TASK OBJECTIVE
Within the listing below, locate all lines containing the word "bottom". Copy each one.

RECORDS TO USE
····················
DFT results

lone Na atom on a substrate-free pristine 1H-MoTe₂ single layer, saddle-point geometry for through-sheet diffusion by r²SCAN+rVV10 -> deformation energy of the sheet 4.06 eV
one Pd atom on free-standing monolayer 1H-MoS2 with a 21.8° tilt boundary of pentagons and heptagons, with S-S bonds, at the transition state for passing through by r²SCAN+rVV10 -> deformation energy of the sheet 1.67 eV
Pd adatom on a free-standing 1T-TiS₂ monolayer with a nearest-neighbour S divacancy across the layer, one vacancy in the top and one in the bottom face, saddle-point geometry for through-sheet diffusion by r²SCAN+rVV10 -> deformation energy of the sheet 0.59 eV
single silver atom on free-standing monolayer 1H-MoS₂ with O in place of both S atoms of one column, saddle-point geometry for through-sheet diffusion by r²SCAN+rVV10 -> deformation energy of the sheet 7.33 eV
one Ru atom on free-standing pristine monolayer h-BN, at 6% biaxial tension, at the transition state for passing through by r²SCAN+rVV10 -> deformation energy of the sheet 8.12 eV
single W atom on suspended graphene with a hexavacancy (one C6 ring missing) whose 6 rim atoms are each saturated with one F, saddle-point geometry for through-sheet diffusion by r²SCAN+rVV10 (remark: the highest hop lies on one face, not in the crossing) -> deformation energy of the sheet 2.24 eV
one Bi atom on free-standing monolayer 1H-WSe2 with a vacancy of one W and three of its Se neighbours (cut from the upper face), at the transition state for passing through by r²SCAN+rVV10 -> deformation energy of the sheet 1.95 eV
one Cr atom on free-standing monolayer 1H-MoS2 with a vacancy of one Mo and three of its S neighbours (cut from the upper face), at the transition state for passing through by r²SCAN+rVV10 -> deformation energy of the sheet 1.31 eV
lone Cd atom on a substrate-free pristine 1H-TaS₂ single layer, saddle-point geometry for through-sheet diffusion by rev-vdW-DF2 -> deformation energy of the sheet 5.64 eV
one Sb atom on suspended single-layer 1H-WSe₂ with one O substituting for Se on the upper side, saddle-point geometry for through-sheet diffusion by r²SCAN+rVV10 -> deformation energy of the sheet 6.85 eV
Cr adatom on free-standing h-BN monolayer containing a four-atom nanopore (one N and its three nearest neighbours) with O in place of its 6 rim atoms, saddle-point geometry for through-sheet diffusion by r²SCAN+rVV10 -> deformation energy of the sheet 0.09 eV
single Ti atom on freestanding monolayer h-BN with a divacancy, saddle-point geometry for through-sheet diffusion by r²SCAN+rVV10 -> deformation energy of the sheet 1.02 eV
isolated cesium atom on a free-standing hexagonal BN monolayer with a quadruple vacancy, formed by removing one B atom and the three atoms bonded to it, saddle-point geometry for through-sheet diffusion by r²SCAN+rVV10 -> deformation energy of the sheet 1.70 eV
lone Cd atom on a substrate-free pristine 1H-MoSe₂ single layer, saddle-point geometry for through-sheet diffusion by r²SCAN+rVV10 -> deformation energy of the sheet 6.07 eV
single Mo atom on suspended pristine single-layer 1H-WSe₂, 2% biaxial tension applied, saddle-point geometry for through-sheet diffusion by r²SCAN+rVV10 (remark: the top is a crossing of two electronic states) -> deformation energy of the sheet 3.58 eV
one Ca atom on free-standing monolayer 1H-MoS2 with one S vacancy in the upper face, at the transition state for passing through by r²SCAN+rVV10 (remark: an electronic state is unsure) -> deformation energy of the sheet 7.99 eV
Hf adatom on a free-standing 1T-SnS₂ monolayer with a nearest-neighbour S divacancy across the layer, one vacancy in the top and one in the bottom face, saddle-point geometry for through-sheet diffusion by r²SCAN+rVV10 -> deformation energy of the sheet 3.60 eV
one K atom on free-standing monolayer 1H-WS2 with one S vacancy in the upper face, at the transition state for passing through by r²SCAN+rVV10 -> deformation energy of the sheet 7.87 eV
Ru adatom on a free-standing 1H-MoS₂ monolayer with a single top-side S vacancy, biaxially stretched by 4%, saddle-point geometry for through-sheet diffusion by r²SCAN+rVV10 -> deformation energy of the sheet 2.12 eV
Pb single atom + V_S(top) in free-standing 1H-MoS₂ monolayer, saddle-point geometry for through-sheet diffusion by r²SCAN+rVV10 -> deformation energy of the sheet 7.65 eV
single Ir atom on freestanding pristine monolayer 1T-PtSe₂, saddle-point geometry for through-sheet diffusion by r²SCAN+rVV10 -> deformation energy of the sheet 5.73 eV
lone Ti atom on a substrate-free pristine 1H-MoSe₂ single layer, saddle-point geometry for through-sheet diffusion by r²SCAN+rVV10 -> deformation energy of the sheet 5.19 eV
one Ti atom on free-standing pristine monolayer 1H-WSe2, at the transition state for passing through by r²SCAN+rVV10 (remark: the highest hop lies on one face, not in the crossing) -> deformation energy of the sheet 4.36 eV
Ir single atom + V_S(top) in free-standing 1H-TaS₂ monolayer, saddle-point geometry for through-sheet diffusion by rev-vdW-DF2 -> deformation energy of the sheet 3.06 eV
····················
TASK RESPONSE
Pd adatom on a free-standing 1T-TiS₂ monolayer with a nearest-neighbour S divacancy across the layer, one vacancy in the top and one in the bottom face, saddle-point geometry for through-sheet diffusion by r²SCAN+rVV10 -> deformation energy of the sheet 0.59 eV
Hf adatom on a free-standing 1T-SnS₂ monolayer with a nearest-neighbour S divacancy across the layer, one vacancy in the top and one in the bottom face, saddle-point geometry for through-sheet diffusion by r²SCAN+rVV10 -> deformation energy of the sheet 3.60 eV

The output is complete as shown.